Directions for this task -> Beneath this instruction is a listing; print exactly the lines in it starting at the line that contains "diamond cubic Si &" and going through the line that contains "rutile O$_2$Sn &".

Extracted records ->
================================

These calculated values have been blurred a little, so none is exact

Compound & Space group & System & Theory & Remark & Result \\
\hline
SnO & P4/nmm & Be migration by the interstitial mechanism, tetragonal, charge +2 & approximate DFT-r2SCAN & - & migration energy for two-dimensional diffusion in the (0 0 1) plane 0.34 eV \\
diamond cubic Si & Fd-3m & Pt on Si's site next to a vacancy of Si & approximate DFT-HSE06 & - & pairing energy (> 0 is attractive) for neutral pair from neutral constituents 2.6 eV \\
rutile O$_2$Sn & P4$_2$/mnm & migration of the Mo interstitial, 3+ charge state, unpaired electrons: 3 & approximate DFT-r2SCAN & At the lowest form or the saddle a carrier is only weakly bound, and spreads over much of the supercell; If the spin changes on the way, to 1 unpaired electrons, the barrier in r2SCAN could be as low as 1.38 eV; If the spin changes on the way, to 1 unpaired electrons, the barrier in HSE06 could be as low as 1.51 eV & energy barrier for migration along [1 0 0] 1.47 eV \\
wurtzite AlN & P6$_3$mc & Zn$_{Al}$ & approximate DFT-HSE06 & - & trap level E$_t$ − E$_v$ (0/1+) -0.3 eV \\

================================

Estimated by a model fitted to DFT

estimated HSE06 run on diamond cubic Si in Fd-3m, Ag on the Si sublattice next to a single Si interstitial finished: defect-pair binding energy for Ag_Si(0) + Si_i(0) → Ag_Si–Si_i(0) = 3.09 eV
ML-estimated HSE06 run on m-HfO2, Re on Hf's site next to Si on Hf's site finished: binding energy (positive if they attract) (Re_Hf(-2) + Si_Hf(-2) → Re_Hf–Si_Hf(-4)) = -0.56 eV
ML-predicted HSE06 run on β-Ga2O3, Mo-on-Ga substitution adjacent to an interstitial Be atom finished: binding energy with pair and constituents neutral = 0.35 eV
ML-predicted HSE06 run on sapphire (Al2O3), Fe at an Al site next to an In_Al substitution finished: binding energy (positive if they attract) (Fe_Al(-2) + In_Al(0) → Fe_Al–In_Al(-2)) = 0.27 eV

================================

Response box ->
diamond cubic Si & Fd-3m & Pt on Si's site next to a vacancy of Si & approximate DFT-HSE06 & - & pairing energy (> 0 is attractive) for neutral pair from neutral constituents 2.6 eV \\
rutile O$_2$Sn & P4$_2$/mnm & migration of the Mo interstitial, 3+ charge state, unpaired electrons: 3 & approximate DFT-r2SCAN & At the lowest form or the saddle a carrier is only weakly bound, and spreads over much of the supercell; If the spin changes on the way, to 1 unpaired electrons, the barrier in r2SCAN could be as low as 1.38 eV; If the spin changes on the way, to 1 unpaired electrons, the barrier in HSE06 could be as low as 1.51 eV & energy barrier for migration along [1 0 0] 1.47 eV \\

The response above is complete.